■ **Problem**
In the records below, find the line with "1.1965 | 2.0408 |" and the line with "1.1904 | 2.0452 |"; return exactly those lines and every line between them.

======== Source data ========

| (0.5, 0.333, −0.375) | −0.1718 | −0.1545 | 0.6169 | 1.1847 | 2.0348 |
| (0.5, 0.333, −0.125) | −0.1723 | −0.1564 | 0.6169 | 1.1847 | 2.0352 |
| (0.333, 0.5, −0.25) | −0.1710 | −0.1543 | 0.5292 | 1.1814 | 2.0316 |
| (0.333, 0.5, 0) | −0.1708 | −0.1560 | 0.5292 | 1.1815 | 2.0319 |
| (0.333, 0.5, 0.5) | −0.1710 | −0.1527 | 0.5293 | 1.1816 | 2.0313 |
| (0.333, 0.5, 0.25) | −0.1709 | −0.1546 | 0.5292 | 1.1817 | 2.0315 |
| (0.167, 0.333, −0.25) | −0.1711 | −0.1535 | 0.3799 | 1.1820 | 2.0186 |
| (0.167, 0.333, 0) | −0.1707 | −0.1552 | 0.3799 | 1.1821 | 2.0185 |
| (0.167, 0.333, 0.5) | −0.1713 | −0.1517 | 0.3799 | 1.1822 | 2.0183 |
| (0.417, −0.417, −0.25) | −0.1698 | −0.1562 | 0.5883 | 1.1822 | 2.0349 |
| (0.417, −0.417, −0.125) | −0.1696 | −0.1574 | 0.5884 | 1.1822 | 2.0351 |
| (0.167, 0.333, 0.25) | −0.1709 | −0.1535 | 0.3800 | 1.1823 | 2.0182 |
| (0.417, −0.417, 0) | −0.1695 | −0.1579 | 0.5884 | 1.1823 | 2.0353 |
| (0.417, −0.417, −0.375) | −0.1697 | −0.1550 | 0.5884 | 1.1823 | 2.0348 |
| (0.5, 0.083, 0) | −0.1791 | −0.1589 | 0.6157 | 1.2095 | 2.0621 |
| (0.5, 0.083, 0.125) | −0.1784 | −0.1591 | 0.6157 | 1.2095 | 2.0621 |
| (0.5, 0.083, 0.25) | −0.1772 | −0.1591 | 0.6157 | 1.2096 | 2.0620 |
| (0.5, 0.083, −0.125) | −0.1788 | −0.1588 | 0.6157 | 1.2096 | 2.0622 |
| (0.417, −0.417, 0.125) | −0.1696 | −0.1576 | 0.5883 | 1.1824 | 2.0352 |
| (0.417, −0.417, 0.25) | −0.1697 | −0.1565 | 0.5883 | 1.1824 | 2.0350 |
| (0.417, −0.417, 0.375) | −0.1697 | −0.1552 | 0.5883 | 1.1824 | 2.0348 |
| (0.417, −0.417, 0.5) | −0.1698 | −0.1546 | 0.5884 | 1.1824 | 2.0347 |
| (0.167, 0, 0) | −0.1788 | −0.1602 | 0.4128 | 1.1843 | 2.0103 |
| (0.167, 0, 0.25) | −0.1768 | −0.1601 | 0.4128 | 1.1844 | 2.0104 |
| (0.167, 0, −0.25) | −0.1774 | −0.1600 | 0.4128 | 1.1844 | 2.0103 |
| (0.167, 0, 0.5) | −0.1755 | −0.1597 | 0.4128 | 1.1845 | 2.0105 |
| (0.5, 0, 0) | −0.1798 | −0.1594 | 0.6130 | 1.2119 | 2.0649 |
| (0.5, 0, 0.25) | −0.1781 | −0.1596 | 0.6130 | 1.2120 | 2.0649 |
| (0.5, 0, 0.5) | −0.1763 | −0.1597 | 0.6130 | 1.2120 | 2.0646 |
| (0.417, 0.25, 0.5) | −0.1754 | −0.1526 | 0.6082 | 1.1874 | 2.0309 |
| (0.417, 0.25, −0.375) | −0.1758 | −0.1528 | 0.6082 | 1.1874 | 2.0311 |
| (0.417, 0.25, 0) | −0.1770 | −0.1545 | 0.6083 | 1.1875 | 2.0313 |
| (0.417, 0.25, 0.125) | −0.1766 | −0.1544 | 0.6083 | 1.1875 | 2.0312 |
| (0.417, 0.25, 0.25) | −0.1760 | −0.1538 | 0.6082 | 1.1875 | 2.0310 |
| (0.417, 0.25, 0.375) | −0.1755 | −0.1530 | 0.6082 | 1.1875 | 2.0309 |
| (0.417, 0.25, −0.25) | −0.1764 | −0.1534 | 0.6083 | 1.1875 | 2.0313 |
| (0.417, 0.25, −0.125) | −0.1769 | −0.1541 | 0.6083 | 1.1875 | 2.0314 |
| (0.417, 0.167, 0) | −0.1794 | −0.1549 | 0.6101 | 1.1965 | 2.0411 |
| (0.417, 0.167, 0.125) | −0.1788 | −0.1549 | 0.6101 | 1.1965 | 2.0410 |
| (0.417, 0.167, 0.25) | −0.1779 | −0.1546 | 0.6101 | 1.1965 | 2.0408 |
| (0.417, 0.167, −0.125) | −0.1793 | −0.1545 | 0.6101 | 1.1965 | 2.0411 |
| (0.333, 0.167, −0.25) | −0.1791 | −0.1530 | 0.5634 | 1.1886 | 2.0246 |
| (0.333, 0.167, 0) | −0.1798 | −0.1540 | 0.5634 | 1.1887 | 2.0246 |
| (0.333, 0.167, 0.25) | −0.1783 | −0.1535 | 0.5633 | 1.1887 | 2.0244 |
| (0.333, 0.167, 0.5) | −0.1776 | −0.1523 | 0.5634 | 1.1887 | 2.0244 |
| (0.417, −0.333, −0.25) | −0.1688 | −0.1579 | 0.5934 | 1.1904 | 2.0452 |
| (0.417, −0.333, −0.125) | −0.1689 | −0.1588 | 0.5934 | 1.1904 | 2.0453 |
| (0.417, −0.333, 0) | −0.1690 | −0.1591 | 0.5934 | 1.1905 | 2.0455 |
| (0.417, −0.333, 0.125) | −0.1691 | −0.1586 | 0.5934 | 1.1906 | 2.0455 |
| (0.417, −0.333, 0.25) | −0.1691 | −0.1577 | 0.5934 | 1.1906 | 2.0453 |
| (0.417, −0.333, 0.375) | −0.1691 | −0.1567 | 0.5934 | 1.1906 | 2.0451 |
| (0.417, −0.333, 0.5) | −0.1690 | −0.1563 | 0.5934 | 1.1906 | 2.0450 |
| (0.417, −0.333, −0.375) | −0.1688 | −0.1568 | 0.5934 | 1.1906 | 2.0450 |
| (0, 0.333, 0) | −0.1638 | −0.1516 | 0.2836 | 1.1915 | 2.0393 |
| (0, 0.333, −0.25) | −0.1641 | −0.1505 | 0.2836 | 1.1916 | 2.0392 |
| (0, 0.333, 0.25) | −0.1639 | −0.1505 | 0.2837 | 1.1917 | 2.0390 |
| (0, 0.333, 0.5) | −0.1645 | −0.1493 | 0.2837 | 1.1917 | 2.0389 |
| (0.167, 0.5, 0) | −0.1645 | −0.1523 | 0.3642 | 1.1921 | 2.0464 |
| (0.167, 0.5, −0.25) | −0.1653 | −0.1505 | 0.3642 | 1.1922 | 2.0462 |
| (0.167, 0.5, 0.5) | −0.1659 | −0.1487 | 0.3642 | 1.1924 | 2.0459 |
| (0.167, 0.5, 0.25) | −0.1652 | −0.1506 | 0.3642 | 1.1925 | 2.0462 |
| (0.417, 0.083, 0) | −0.1809 | −0.1562 | 0.6045 | 1.2045 | 2.0517 |
| (0.417, 0.083, 0.125) | −0.1802 | −0.1564 | 0.6045 | 1.2045 | 2.0516 |
| (0.417, 0.083, 0.25) | −0.1791 | −0.1563 | 0.6045 | 1.2045 | 2.0515 |
| (0.417, 0.083, −0.125) | −0.1808 | −0.1560 | 0.6045 | 1.2045 | 2.0517 |
| (0.167, −0.167, 0) | −0.1718 | −0.1578 | 0.3833 | 1.1943 | 2.0390 |
| (0.167, −0.167, 0.25) | −0.1701 | −0.1584 | 0.3832 | 1.1943 | 2.0391 |
| (0.167, −0.167, −0.25) | −0.1698 | −0.1585 | 0.3833 | 1.1944 | 2.0387 |
| (0.167, −0.167, 0.5) | −0.1679 | −0.1590 | 0.3833 | 1.1945 | 2.0388 |
| (0.333, −0.333, 0) | −0.1656 | −0.1607 | 0.5336 | 1.1954 | 2.0538 |
| (0.333, −0.333, −0.25) | −0.1656 | −0.1593 | 0.5336 | 1.1954 | 2.0535 |
| (0.333, −0.333, 0.5) | −0.1664 | −0.1576 | 0.5335 | 1.1956 | 2.0533 |
| (0.333, −0.333, 0.25) | −0.1661 | −0.1592 | 0.5336 | 1.1957 | 2.0536 |
| (0, 0.5, 0) | −0.1602 | −0.1458 | 0.2737 | 1.1966 | 2.0549 |
| (0, 0.5, 0.25) | −0.1606 | −0.1444 | 0.2737 | 1.1968 | 2.0547 |
| (0, 0.5, 0.5) | −0.1612 | −0.1431 | 0.2737 | 1.1969 | 2.0544 |
| (0.167, −0.333, 0) | −0.1616 | −0.1561 | 0.3660 | 1.1979 | 2.0569 |
| (0.167, −0.333, −0.25) | −0.1612 | −0.1557 | 0.3660 | 1.1980 | 2.0566 |
| (0.167, −0.333, 0.25) | −0.1611 | −0.1555 | 0.3661 | 1.1983 | 2.0568 |
| (0.167, −0.333, 0.5) | −0.1611 | −0.1546 | 0.3661 | 1.1983 | 2.0565 |
| (0.417, −0.25, −0.125) | −0.1701 | −0.1598 | 0.5953 | 1.1992 | 2.0553 |
| (0.417, −0.25, 0) | −0.1706 | −0.1598 | 0.5953 | 1.1993 | 2.0554 |
| (0.417, −0.25, −0.375) | −0.1693 | −0.1588 | 0.5953 | 1.1993 | 2.0550 |
| (0.417, −0.25, −0.25) | −0.1695 | −0.1594 | 0.5953 | 1.1993 | 2.0551 |
| (0.333, 0, 0) | −0.1809 | −0.1560 | 0.5502 | 1.2026 | 2.0470 |
| (0.333, 0, 0.25) | −0.1788 | −0.1562 | 0.5502 | 1.2026 | 2.0470 |
| (0.333, 0, 0.5) | −0.1777 | −0.1558 | 0.5502 | 1.2026 | 2.0469 |

BoltzTraP2 returned 0.6230 eV for the valence band's top and 1.1751 eV for the conduction band's bottom. Their difference is a gap of 0.552 eV, against 0.000 eV in the run that relaxed the cell, which had rVV10 and other settings, and no Hubbard term. The gap is left as it is, with no hybrid's correction.

A series can swing between its points, so 40 further k-points beside the edges were calculated and kept out of the fit:

| k | V1 calculated | V1 fitted | C1 calculated | C1 fitted |
| --- | --- | --- | --- | --- |
| (0.005, −0.012, −0.011) | 0.3380 | 0.3380 | 1.1755 | 1.1756 |
| (−0.026, −0.009, 0.028) | 0.3403 | 0.3403 | 1.1757 | 1.1757 |
| (−0.016, 0.032, −0.071) | 0.3376 | 0.3376 | 1.1760 | 1.1760 |
| (−0.068, 0.059, 0.057) | 0.3457 | 0.3459 | 1.1793 | 1.1794 |
| (0.005, −0.012, 0.239) | 0.3381 | 0.3380 | 1.1756 | 1.1756 |
| (−0.026, −0.009, 0.278) | 0.3403 | 0.3403 | 1.1757 | 1.1757 |
| (−0.016, 0.032, 0.179) | 0.3376 | 0.3376 | 1.1760 | 1.1760 |
| (−0.068, 0.059, 0.307) | 0.3459 | 0.3459 | 1.1795 | 1.1795 |
| (0.005, −0.012, 0.489) | 0.3381 | 0.3381 | 1.1756 | 1.1757 |
| (−0.026, −0.009, −0.472) | 0.3404 | 0.3404 | 1.1757 | 1.1758 |
| (−0.016, 0.032, 0.429) | 0.3376 | 0.3377 | 1.1761 | 1.1761 |
| (−0.068, 0.059, −0.443) | 0.3459 | 0.3459 | 1.1795 | 1.1795 |
| (−0.495, 0.155, −0.011) | 0.6195 | 0.6195 | 1.2045 | 1.2045 |
| (0.474, 0.158, 0.028) | 0.6211 | 0.6211 | 1.2022 | 1.2022 |
| (0.484, 0.199, −0.071) | 0.6227 | 0.6228 | 1.1986 | 1.1986 |
| (0.432, 0.226, 0.057) | 0.6149 | 0.6150 | 1.1914 | 1.1914 |
| (−0.495, 0.155, 0.239) | 0.6195 | 0.6195 | 1.2044 | 1.2044 |
| (0.474, 0.158, 0.278) | 0.6210 | 0.6211 | 1.2021 | 1.2021 |
| (0.484, 0.199, 0.179) | 0.6228 | 0.6228 | 1.1986 | 1.1986 |
| (0.432, 0.226, 0.307) | 0.6149 | 0.6149 | 1.1913 | 1.1914 |
| (−0.495, 0.155, 0.489) | 0.6195 | 0.6194 | 1.2045 | 1.2045 |
| (0.474, 0.158, −0.472) | 0.6211 | 0.6210 | 1.2022 | 1.2022 |
| (0.484, 0.199, 0.429) | 0.6227 | 0.6227 | 1.1986 | 1.1986 |
| (0.432, 0.226, −0.443) | 0.6149 | 0.6149 | 1.1913 | 1.1913 |
| (−0.495, 0.155, −0.261) | 0.6195 | 0.6195 | 1.2046 | 1.2046 |
| (0.474, 0.158, −0.222) | 0.6211 | 0.6211 | 1.2022 | 1.2022 |
| (0.484, 0.199, −0.321) | 0.6228 | 0.6228 | 1.1987 | 1.1988 |
| (0.432, 0.226, −0.193) | 0.6149 | 0.6150 | 1.1913 | 1.1914 |
| (−0.495, 0.322, −0.011) | 0.6176 | 0.6176 | 1.1862 | 1.1862 |
| (0.474, 0.325, 0.028) | 0.6167 | 0.6167 | 1.1838 | 1.1837 |
| (0.484, 0.365, −0.071) | 0.6135 | 0.6135 | 1.1807 | 1.1806 |
| (0.432, 0.392, 0.057) | 0.5985 | 0.5985 | 1.1769 | 1.1770 |
| (−0.495, 0.488, −0.011) | 0.6054 | 0.6054 | 1.1752 | 1.1752 |
| (0.474, 0.491, 0.028) | 0.6035 | 0.6034 | 1.1752 | 1.1752 |
| (0.484, −0.468, −0.071) | 0.6052 | 0.6052 | 1.1759 | 1.1759 |
| (0.432, −0.441, 0.057) | 0.5936 | 0.5936 | 1.1795 | 1.1795 |
| (−0.495, 0.488, 0.239) | 0.6055 | 0.6055 | 1.1752 | 1.1752 |
| (0.474, 0.491, 0.278) | 0.6035 | 0.6035 | 1.1753 | 1.1752 |
| (0.484, −0.468, 0.179) | 0.6053 | 0.6053 | 1.1759 | 1.1759 |
| (0.432, −0.441, 0.307) | 0.5936 | 0.5936 | 1.1795 | 1.1795 |

Over all the bands, weighted by how near each level is to its edge, the root mean square miss is 0.1 meV. The series overshoots the calculated edges by 1 meV at most.

### Valleys and band edges

A valley is a minimum of a band's distance from the gap. Minima with a barrier of under 15 meV between them count as one valley, which is placed at a point of symmetry if it holds one, and its depth is that of its lowest point. These lie within 0.3 eV of their edge. Copies are those that symmetry makes, less any that are joined in that way, and more copies or bands hold more carriers at the same energy. Each band here holds one electron to a cell, since the two spins are counted apart.

| Carriers | k | Depth (eV) | Copies | Bands |
| --- | --- | --- | --- | --- |
| holes | (0.5, 0, 0.5) | 0.000 | 1 | 1 |
| electrons | (0.5, 0.5, 0) | 0.000 | 1 | 1 |

The highest valence band is 0.35 eV wide among the calculated points, and the lowest conduction band 0.04 eV.

The interpolated bands of Zr2Ti2Mn3Fe2Sn3F44 (F1) near each edge, in r²SCAN+U, along the three principal axes of that side's conductivity. Thick lines are the band at the edge, and thin ones any of the next three that come into view. The two panels have their own scales.

The band at the holes' edge, in eV from that edge, through k = (0.5, 0, 0.5):

| Distance (Å⁻¹) | Along [−1 0 0] | Along [−1 2 0] | Along (0.00, 0.00, 1.00) |
| --- | --- | --- | --- |
| −0.24 | −0.2004 | −0.0031 | −0.0100 |
| −0.22 | −0.1765 | −0.0017 | −0.0100 |
| −0.20 | −0.1525 | −0.0008 | −0.0100 |
| −0.18 | −0.1290 | −0.0006 | −0.0100 |
| −0.16 | −0.1066 | −0.0010 | −0.0100 |
| −0.14 | −0.0856 | −0.0019 | −0.0100 |
| −0.12 | −0.0666 | −0.0032 | −0.0100 |
| −0.10 | −0.0499 | −0.0047 | −0.0100 |
| −0.08 | −0.0358 | −0.0063 | −0.0099 |
| −0.06 | −0.0246 | −0.0078 | −0.0099 |
| −0.04 | −0.0165 | −0.0089 | −0.0099 |
| −0.02 | −0.0116 | −0.0097 | −0.0100 |
| 0.00 | −0.0100 | −0.0100 | −0.0100 |
| 0.02 | −0.0116 | −0.0097 | −0.0100 |
| 0.04 | −0.0165 | −0.0089 | −0.0099 |
| 0.06 | −0.0246 | −0.0078 | −0.0099 |
| 0.08 | −0.0358 | −0.0063 | −0.0099 |
| 0.10 | −0.0499 | −0.0047 | −0.0100 |
| 0.12 | −0.0666 | −0.0032 | −0.0100 |
| 0.14 | −0.0856 | −0.0019 | −0.0100 |
| 0.16 | −0.1066 | −0.0010 | −0.0100 |
| 0.18 | −0.1290 | −0.0006 | −0.0100 |
| 0.20 | −0.1525 | −0.0008 | −0.0100 |
| 0.22 | −0.1765 | −0.0017 | −0.0100 |
| 0.24 | −0.2004 | −0.0031 | −0.0100 |

Its rise is its mean move away from the gap at ±0.04 Å⁻¹, and a parabola has m/mₑ = 3.81 eV Å² × k² over that rise. These masses are the fitted series' at this one point, and the next section's average over all the warm carriers.

| Along | Rise (meV) | Mass (mₑ) |
| --- | --- | --- |
| [−1 0 0] | 6.50 | 0.94 |
| [−1 2 0] | −1.10 | bends towards the gap |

========

■ **Your solution**
| (0.417, 0.167, 0.25) | −0.1779 | −0.1546 | 0.6101 | 1.1965 | 2.0408 |
| (0.417, 0.167, −0.125) | −0.1793 | −0.1545 | 0.6101 | 1.1965 | 2.0411 |
| (0.333, 0.167, −0.25) | −0.1791 | −0.1530 | 0.5634 | 1.1886 | 2.0246 |
| (0.333, 0.167, 0) | −0.1798 | −0.1540 | 0.5634 | 1.1887 | 2.0246 |
| (0.333, 0.167, 0.25) | −0.1783 | −0.1535 | 0.5633 | 1.1887 | 2.0244 |
| (0.333, 0.167, 0.5) | −0.1776 | −0.1523 | 0.5634 | 1.1887 | 2.0244 |
| (0.417, −0.333, −0.25) | −0.1688 | −0.1579 | 0.5934 | 1.1904 | 2.0452 |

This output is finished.